Aim of the exercise
In the data below, the answer is the run of lines from the line containing "O 8.382 11.682 8.455" through the line containing "Zn 6.402 5.52 0.641", both included; print it exactly and nothing else.

==========

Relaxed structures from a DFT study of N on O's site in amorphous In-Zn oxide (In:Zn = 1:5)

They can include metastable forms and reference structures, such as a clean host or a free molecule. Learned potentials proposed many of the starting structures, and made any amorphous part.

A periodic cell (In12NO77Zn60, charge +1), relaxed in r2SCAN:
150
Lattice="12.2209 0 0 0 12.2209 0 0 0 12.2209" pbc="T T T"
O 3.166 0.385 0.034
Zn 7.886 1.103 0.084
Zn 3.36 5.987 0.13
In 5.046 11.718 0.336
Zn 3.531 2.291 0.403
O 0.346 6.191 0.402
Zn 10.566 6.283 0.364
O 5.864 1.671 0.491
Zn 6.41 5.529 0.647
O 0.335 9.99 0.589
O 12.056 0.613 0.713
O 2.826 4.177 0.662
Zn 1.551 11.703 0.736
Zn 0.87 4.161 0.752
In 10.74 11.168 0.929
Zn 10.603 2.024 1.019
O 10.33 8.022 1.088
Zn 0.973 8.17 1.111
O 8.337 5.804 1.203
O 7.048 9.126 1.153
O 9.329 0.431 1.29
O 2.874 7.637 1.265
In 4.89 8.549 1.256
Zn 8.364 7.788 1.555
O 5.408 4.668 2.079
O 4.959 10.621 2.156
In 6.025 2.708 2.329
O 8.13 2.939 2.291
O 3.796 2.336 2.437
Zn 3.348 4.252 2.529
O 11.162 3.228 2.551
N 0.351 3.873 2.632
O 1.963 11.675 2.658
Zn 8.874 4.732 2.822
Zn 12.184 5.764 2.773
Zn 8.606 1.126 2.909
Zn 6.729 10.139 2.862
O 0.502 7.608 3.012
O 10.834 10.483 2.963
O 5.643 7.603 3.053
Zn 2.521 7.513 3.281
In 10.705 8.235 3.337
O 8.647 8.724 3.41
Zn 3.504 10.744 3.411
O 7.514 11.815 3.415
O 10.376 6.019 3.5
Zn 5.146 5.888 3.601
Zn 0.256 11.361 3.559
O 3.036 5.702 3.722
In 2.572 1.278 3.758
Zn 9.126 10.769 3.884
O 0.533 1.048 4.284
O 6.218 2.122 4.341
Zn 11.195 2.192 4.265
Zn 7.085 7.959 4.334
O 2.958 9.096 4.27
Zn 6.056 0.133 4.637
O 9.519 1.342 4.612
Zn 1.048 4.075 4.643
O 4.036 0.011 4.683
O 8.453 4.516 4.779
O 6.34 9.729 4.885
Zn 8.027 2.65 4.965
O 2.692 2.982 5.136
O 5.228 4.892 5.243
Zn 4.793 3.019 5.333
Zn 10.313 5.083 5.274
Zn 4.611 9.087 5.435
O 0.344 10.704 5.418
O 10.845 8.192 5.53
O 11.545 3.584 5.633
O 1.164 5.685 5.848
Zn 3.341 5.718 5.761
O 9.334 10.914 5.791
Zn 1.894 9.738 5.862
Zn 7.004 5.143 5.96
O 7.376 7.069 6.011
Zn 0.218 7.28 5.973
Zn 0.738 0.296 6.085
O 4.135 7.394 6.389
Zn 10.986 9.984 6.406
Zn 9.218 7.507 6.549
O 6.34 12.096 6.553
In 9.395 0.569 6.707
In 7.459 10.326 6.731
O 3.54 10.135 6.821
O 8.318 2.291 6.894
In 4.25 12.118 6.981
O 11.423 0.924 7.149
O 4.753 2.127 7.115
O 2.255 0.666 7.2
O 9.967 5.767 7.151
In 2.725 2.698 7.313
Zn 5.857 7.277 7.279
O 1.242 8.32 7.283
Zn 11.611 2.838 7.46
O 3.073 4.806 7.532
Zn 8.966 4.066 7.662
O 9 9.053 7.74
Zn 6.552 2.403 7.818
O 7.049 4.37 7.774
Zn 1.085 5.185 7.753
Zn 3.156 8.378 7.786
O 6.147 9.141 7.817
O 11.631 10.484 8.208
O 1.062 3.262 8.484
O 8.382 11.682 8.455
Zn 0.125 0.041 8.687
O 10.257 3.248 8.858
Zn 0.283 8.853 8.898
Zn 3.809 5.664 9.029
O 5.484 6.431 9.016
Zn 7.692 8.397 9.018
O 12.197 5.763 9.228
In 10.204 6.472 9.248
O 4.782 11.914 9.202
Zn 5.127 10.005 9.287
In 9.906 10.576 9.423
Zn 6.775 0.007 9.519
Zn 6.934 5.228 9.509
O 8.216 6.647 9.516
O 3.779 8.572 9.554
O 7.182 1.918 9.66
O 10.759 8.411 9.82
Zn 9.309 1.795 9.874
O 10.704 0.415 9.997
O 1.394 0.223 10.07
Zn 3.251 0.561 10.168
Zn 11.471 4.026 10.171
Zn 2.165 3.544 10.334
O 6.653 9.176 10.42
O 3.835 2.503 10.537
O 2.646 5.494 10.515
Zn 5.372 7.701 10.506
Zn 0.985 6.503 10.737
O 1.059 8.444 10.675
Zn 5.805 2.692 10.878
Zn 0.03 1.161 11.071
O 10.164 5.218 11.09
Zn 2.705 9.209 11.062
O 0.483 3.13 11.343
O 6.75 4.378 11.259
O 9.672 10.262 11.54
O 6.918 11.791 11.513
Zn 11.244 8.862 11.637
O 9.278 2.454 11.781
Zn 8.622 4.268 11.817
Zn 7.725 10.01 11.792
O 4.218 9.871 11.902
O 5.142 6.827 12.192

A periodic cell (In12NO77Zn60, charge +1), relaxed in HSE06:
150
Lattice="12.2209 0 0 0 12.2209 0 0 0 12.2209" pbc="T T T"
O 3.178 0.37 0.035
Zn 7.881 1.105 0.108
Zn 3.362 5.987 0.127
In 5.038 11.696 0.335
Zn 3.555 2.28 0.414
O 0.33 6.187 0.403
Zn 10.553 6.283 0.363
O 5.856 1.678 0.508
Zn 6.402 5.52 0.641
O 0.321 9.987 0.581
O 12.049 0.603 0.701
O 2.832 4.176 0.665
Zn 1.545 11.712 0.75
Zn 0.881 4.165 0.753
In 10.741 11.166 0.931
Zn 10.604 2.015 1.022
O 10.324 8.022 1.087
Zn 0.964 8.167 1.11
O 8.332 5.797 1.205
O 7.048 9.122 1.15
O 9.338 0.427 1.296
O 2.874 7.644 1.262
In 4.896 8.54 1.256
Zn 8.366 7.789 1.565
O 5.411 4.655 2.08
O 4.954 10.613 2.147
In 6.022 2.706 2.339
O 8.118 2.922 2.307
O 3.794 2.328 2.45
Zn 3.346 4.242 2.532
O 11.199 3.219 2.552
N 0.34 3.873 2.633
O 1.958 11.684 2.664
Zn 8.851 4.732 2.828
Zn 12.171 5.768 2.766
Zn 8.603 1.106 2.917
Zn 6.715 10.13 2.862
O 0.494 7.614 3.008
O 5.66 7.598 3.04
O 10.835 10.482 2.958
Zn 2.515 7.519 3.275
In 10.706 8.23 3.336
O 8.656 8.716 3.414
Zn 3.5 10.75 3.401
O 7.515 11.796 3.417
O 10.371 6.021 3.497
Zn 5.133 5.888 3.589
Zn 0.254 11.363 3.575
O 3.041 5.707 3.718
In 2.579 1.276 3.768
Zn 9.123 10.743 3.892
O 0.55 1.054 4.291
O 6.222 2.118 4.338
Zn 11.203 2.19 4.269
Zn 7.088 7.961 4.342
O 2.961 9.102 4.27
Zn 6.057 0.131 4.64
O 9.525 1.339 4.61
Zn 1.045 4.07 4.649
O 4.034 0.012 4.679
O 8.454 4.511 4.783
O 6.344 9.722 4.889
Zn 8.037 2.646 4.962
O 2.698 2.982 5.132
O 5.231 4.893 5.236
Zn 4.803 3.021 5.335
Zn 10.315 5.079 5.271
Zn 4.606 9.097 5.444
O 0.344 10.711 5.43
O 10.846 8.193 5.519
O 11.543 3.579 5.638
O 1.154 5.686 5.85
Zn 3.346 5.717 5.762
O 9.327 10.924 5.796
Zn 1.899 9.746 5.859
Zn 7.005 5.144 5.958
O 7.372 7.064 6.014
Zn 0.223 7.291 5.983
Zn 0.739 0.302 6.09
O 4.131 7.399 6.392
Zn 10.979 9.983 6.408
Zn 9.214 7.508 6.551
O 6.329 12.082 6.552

==========

Answer to this problem
O 8.382 11.682 8.455
Zn 0.125 0.041 8.687
O 10.257 3.248 8.858
Zn 0.283 8.853 8.898
Zn 3.809 5.664 9.029
O 5.484 6.431 9.016
Zn 7.692 8.397 9.018
O 12.197 5.763 9.228
In 10.204 6.472 9.248
O 4.782 11.914 9.202
Zn 5.127 10.005 9.287
In 9.906 10.576 9.423
Zn 6.775 0.007 9.519
Zn 6.934 5.228 9.509
O 8.216 6.647 9.516
O 3.779 8.572 9.554
O 7.182 1.918 9.66
O 10.759 8.411 9.82
Zn 9.309 1.795 9.874
O 10.704 0.415 9.997
O 1.394 0.223 10.07
Zn 3.251 0.561 10.168
Zn 11.471 4.026 10.171
Zn 2.165 3.544 10.334
O 6.653 9.176 10.42
O 3.835 2.503 10.537
O 2.646 5.494 10.515
Zn 5.372 7.701 10.506
Zn 0.985 6.503 10.737
O 1.059 8.444 10.675
Zn 5.805 2.692 10.878
Zn 0.03 1.161 11.071
O 10.164 5.218 11.09
Zn 2.705 9.209 11.062
O 0.483 3.13 11.343
O 6.75 4.378 11.259
O 9.672 10.262 11.54
O 6.918 11.791 11.513
Zn 11.244 8.862 11.637
O 9.278 2.454 11.781
Zn 8.622 4.268 11.817
Zn 7.725 10.01 11.792
O 4.218 9.871 11.902
O 5.142 6.827 12.192

A periodic cell (In12NO77Zn60, charge +1), relaxed in HSE06:
150
Lattice="12.2209 0 0 0 12.2209 0 0 0 12.2209" pbc="T T T"
O 3.178 0.37 0.035
Zn 7.881 1.105 0.108
Zn 3.362 5.987 0.127
In 5.038 11.696 0.335
Zn 3.555 2.28 0.414
O 0.33 6.187 0.403
Zn 10.553 6.283 0.363
O 5.856 1.678 0.508
Zn 6.402 5.52 0.641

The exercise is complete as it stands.